= Aim of the task =
Your task is to transcribe the entries below exactly, from their first line down to the line containing "monoclinic Sc2V2O7 [No.", and to stop there.

= Data for this task =
Calculated properties

tetragonal BiCrTiO6 [No. 102] by r2SCAN+U => mean local plus induced spin moment per Cr atom 3 μ_B
monoclinic Sc2V2O7 [No. 12] by r2SCAN+U => mean local plus induced spin moment per V atom 1 μ_B
MgCrF6 [R-3] by r2SCAN+U => mean local plus induced spin moment per Cr atom 2 μ_B
MgMo2O5 [Cmcm] by r²SCAN => mean local plus induced spin moment per Mo atom 1.86 μ_B
NaAc3Mn2O9 [P-3m1] by r2SCAN+U => mean local plus induced spin moment per Mn atom 3 μ_B
triclinic FeNbF6 [No. 2] by r2SCAN+U => mean local plus induced spin moment per Fe atom 4 μ_B, mean local plus induced spin moment per Nb atom 1 μ_B
AgNi(SO4)2 [C2/m] by r2SCAN+U => mean local plus induced spin moment per Ag atom 1 μ_B, mean local plus induced spin moment per Ni atom 2 μ_B
tetragonal InVBr2F [No. 123] by r2SCAN+U => mean local plus induced spin moment per V atom 3 μ_B
tetragonal Na2NiNpO6 [No. 139] by r2SCAN+U => mean local plus induced spin moment per Ni atom 1 μ_B
Na2ScCrS4 [P2/m] by r²SCAN => mean local plus induced spin moment per Cr atom 3 μ_B
monoclinic BaMoF5 [No. 15] by r2SCAN+U => mean local plus induced spin moment per Mo atom 3 μ_B
trigonal MgNi2O3 [No. 164] by r²SCAN => mean local plus induced spin moment per Ni atom 1.91 μ_B
monoclinic BaCaGdSbO6 [No. 15] by r²SCAN => mean local plus induced spin moment per Gd atom 7 μ_B
skutterudite PrFe4As12 by r²SCAN => mean local plus induced spin moment per Fe atom 0.23 μ_B
hexagonal CsGdTeS [No. 187] by r2SCAN+rVV10 => mean local plus induced spin moment per Gd atom 7 μ_B
RbNiPaTe4 [P21/m] by r²SCAN => mean local plus induced spin moment per Ni atom 0.26 μ_B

= Response to the exercise =
Calculated properties

tetragonal BiCrTiO6 [No. 102] by r2SCAN+U => mean local plus induced spin moment per Cr atom 3 μ_B
monoclinic Sc2V2O7 [No. 12] by r2SCAN+U => mean local plus induced spin moment per V atom 1 μ_B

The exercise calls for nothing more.